Your objective:
Please return the lines below verbatim, beginning at the one that has "about 1.91 eV." and stopping after the one that has "In approximate r2SCAN, the", and add no other lines.

Entries supplied:
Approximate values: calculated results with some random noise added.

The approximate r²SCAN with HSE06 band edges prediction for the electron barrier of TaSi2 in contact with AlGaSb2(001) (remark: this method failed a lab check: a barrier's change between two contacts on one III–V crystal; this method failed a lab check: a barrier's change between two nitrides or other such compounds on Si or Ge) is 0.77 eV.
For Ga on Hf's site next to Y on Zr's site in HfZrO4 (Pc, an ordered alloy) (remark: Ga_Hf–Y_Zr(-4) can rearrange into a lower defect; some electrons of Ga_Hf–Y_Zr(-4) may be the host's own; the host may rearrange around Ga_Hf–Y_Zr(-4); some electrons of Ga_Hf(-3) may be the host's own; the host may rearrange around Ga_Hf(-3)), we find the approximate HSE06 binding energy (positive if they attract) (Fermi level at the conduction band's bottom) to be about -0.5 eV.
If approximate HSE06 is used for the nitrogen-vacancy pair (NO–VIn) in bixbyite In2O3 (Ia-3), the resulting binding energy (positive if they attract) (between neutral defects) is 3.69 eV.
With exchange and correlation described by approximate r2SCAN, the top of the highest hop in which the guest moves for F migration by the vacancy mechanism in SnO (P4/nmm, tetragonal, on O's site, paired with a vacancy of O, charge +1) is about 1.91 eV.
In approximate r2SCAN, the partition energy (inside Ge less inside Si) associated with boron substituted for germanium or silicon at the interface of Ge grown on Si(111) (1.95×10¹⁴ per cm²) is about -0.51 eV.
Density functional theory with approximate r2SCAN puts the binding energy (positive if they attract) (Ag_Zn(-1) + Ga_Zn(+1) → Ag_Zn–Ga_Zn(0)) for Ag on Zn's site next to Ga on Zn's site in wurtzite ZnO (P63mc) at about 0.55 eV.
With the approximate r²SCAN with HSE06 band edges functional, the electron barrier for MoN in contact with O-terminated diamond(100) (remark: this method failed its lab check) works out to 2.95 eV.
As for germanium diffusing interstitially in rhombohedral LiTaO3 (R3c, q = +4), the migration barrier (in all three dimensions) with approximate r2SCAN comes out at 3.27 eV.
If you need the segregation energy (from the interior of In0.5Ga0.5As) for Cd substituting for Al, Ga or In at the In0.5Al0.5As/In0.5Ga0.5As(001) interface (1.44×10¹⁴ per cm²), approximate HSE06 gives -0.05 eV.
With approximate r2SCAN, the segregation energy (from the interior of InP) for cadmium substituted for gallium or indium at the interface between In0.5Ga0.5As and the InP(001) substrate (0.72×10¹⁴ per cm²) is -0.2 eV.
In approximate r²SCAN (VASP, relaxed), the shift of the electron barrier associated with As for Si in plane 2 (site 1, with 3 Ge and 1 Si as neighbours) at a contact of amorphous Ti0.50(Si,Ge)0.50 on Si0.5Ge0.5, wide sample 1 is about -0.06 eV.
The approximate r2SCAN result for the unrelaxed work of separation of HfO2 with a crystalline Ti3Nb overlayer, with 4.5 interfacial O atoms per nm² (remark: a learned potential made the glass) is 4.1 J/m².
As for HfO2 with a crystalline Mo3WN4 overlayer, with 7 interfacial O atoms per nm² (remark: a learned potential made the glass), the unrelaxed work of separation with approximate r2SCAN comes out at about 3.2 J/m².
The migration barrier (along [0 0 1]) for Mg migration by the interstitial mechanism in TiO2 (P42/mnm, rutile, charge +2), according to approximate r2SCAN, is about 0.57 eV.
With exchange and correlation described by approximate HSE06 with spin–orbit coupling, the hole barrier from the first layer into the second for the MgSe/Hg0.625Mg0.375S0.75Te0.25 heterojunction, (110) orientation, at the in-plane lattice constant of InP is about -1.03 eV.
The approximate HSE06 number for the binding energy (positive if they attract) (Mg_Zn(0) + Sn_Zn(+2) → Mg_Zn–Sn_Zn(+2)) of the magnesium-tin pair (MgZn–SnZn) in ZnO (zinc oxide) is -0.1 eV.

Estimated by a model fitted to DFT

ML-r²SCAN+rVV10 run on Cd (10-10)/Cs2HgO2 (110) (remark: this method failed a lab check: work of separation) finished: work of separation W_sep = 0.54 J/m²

Exercise answer:
With exchange and correlation described by approximate r2SCAN, the top of the highest hop in which the guest moves for F migration by the vacancy mechanism in SnO (P4/nmm, tetragonal, on O's site, paired with a vacancy of O, charge +1) is about 1.91 eV.
In approximate r2SCAN, the partition energy (inside Ge less inside Si) associated with boron substituted for germanium or silicon at the interface of Ge grown on Si(111) (1.95×10¹⁴ per cm²) is about -0.51 eV.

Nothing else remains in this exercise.